» **YOUR INSTRUCTIONS**
Produce a copy of every line in the records that holds the string "elastic".
===
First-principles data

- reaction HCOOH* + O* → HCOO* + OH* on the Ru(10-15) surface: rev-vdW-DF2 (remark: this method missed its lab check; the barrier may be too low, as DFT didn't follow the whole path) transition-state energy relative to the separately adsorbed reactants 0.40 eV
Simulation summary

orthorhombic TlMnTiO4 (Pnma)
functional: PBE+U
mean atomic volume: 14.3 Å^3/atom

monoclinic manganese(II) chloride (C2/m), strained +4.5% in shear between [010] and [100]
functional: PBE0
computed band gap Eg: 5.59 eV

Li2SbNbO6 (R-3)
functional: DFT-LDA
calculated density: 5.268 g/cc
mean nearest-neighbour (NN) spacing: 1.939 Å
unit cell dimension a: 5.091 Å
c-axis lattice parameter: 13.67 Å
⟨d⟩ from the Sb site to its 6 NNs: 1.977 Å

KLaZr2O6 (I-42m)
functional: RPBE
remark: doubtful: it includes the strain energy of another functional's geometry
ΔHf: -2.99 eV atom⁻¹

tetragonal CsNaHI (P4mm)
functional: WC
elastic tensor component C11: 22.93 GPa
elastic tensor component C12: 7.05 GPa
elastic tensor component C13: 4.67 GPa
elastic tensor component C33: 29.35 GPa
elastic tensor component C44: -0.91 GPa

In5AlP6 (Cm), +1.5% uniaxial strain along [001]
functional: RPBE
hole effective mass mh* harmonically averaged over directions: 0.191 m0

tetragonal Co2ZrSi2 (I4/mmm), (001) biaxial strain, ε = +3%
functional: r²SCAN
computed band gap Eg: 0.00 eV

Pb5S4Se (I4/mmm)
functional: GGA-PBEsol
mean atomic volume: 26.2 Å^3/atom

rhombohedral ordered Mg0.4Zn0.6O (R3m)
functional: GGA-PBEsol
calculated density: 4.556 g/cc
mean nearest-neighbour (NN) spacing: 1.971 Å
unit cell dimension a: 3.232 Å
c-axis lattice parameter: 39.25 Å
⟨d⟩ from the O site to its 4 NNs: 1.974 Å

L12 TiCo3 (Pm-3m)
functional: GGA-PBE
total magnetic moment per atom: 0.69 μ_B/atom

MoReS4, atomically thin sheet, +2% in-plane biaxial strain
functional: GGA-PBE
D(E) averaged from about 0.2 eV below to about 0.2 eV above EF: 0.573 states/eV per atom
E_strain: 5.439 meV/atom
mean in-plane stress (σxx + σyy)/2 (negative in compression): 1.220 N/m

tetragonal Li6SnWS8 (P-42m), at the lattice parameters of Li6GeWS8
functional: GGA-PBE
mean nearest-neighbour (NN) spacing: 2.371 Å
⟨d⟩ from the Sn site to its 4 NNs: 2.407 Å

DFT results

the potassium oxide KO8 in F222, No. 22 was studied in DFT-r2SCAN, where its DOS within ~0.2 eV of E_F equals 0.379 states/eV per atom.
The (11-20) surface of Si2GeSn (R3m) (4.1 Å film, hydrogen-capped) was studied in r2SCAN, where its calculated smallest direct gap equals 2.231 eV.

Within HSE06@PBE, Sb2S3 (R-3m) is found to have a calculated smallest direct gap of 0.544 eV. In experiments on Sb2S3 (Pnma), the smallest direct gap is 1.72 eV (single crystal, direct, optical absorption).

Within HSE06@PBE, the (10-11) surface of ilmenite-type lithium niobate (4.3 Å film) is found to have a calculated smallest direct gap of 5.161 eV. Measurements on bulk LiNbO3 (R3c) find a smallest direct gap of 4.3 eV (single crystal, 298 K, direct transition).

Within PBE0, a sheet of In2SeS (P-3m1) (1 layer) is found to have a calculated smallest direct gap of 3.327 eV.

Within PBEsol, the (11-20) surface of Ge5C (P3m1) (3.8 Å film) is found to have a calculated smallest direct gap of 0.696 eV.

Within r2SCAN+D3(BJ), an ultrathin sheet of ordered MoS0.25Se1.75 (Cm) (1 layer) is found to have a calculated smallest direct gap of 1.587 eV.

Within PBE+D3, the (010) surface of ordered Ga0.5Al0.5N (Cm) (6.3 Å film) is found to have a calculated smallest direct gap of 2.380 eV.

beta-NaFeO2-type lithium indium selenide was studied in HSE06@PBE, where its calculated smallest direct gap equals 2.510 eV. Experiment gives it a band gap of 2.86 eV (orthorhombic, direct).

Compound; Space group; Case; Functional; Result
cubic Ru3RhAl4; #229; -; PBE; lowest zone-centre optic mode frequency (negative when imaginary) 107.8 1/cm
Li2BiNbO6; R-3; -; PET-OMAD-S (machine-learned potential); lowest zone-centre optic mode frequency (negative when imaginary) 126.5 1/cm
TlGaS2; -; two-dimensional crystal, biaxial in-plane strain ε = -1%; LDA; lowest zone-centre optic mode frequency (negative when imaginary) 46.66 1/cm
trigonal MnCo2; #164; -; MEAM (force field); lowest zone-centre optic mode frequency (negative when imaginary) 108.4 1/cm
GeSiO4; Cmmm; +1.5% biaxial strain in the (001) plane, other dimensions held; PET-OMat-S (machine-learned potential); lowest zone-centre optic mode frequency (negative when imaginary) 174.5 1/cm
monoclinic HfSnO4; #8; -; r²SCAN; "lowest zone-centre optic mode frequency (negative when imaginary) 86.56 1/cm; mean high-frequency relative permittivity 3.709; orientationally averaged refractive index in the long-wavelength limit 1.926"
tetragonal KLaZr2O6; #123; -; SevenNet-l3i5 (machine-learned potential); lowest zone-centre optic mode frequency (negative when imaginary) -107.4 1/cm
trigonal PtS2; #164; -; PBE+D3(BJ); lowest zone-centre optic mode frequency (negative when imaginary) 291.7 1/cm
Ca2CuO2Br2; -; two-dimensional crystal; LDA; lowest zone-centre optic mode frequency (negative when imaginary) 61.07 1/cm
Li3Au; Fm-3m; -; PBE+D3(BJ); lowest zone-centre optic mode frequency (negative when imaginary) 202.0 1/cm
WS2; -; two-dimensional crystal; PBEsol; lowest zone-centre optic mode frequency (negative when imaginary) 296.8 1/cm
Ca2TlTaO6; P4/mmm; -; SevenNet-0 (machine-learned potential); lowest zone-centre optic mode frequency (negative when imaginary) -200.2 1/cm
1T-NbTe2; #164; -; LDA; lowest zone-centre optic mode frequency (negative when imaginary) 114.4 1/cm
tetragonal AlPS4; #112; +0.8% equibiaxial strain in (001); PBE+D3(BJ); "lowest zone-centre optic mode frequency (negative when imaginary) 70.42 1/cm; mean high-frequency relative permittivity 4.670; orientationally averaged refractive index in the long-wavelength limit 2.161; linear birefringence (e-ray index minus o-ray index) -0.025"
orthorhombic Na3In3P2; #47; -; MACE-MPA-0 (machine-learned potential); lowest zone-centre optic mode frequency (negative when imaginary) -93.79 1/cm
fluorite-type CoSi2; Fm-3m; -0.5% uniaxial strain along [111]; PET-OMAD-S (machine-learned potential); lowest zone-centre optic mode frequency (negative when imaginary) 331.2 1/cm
===
» **EXERCISE RESULT**
elastic tensor component C11: 22.93 GPa
elastic tensor component C12: 7.05 GPa
elastic tensor component C13: 4.67 GPa
elastic tensor component C33: 29.35 GPa
elastic tensor component C44: -0.91 GPa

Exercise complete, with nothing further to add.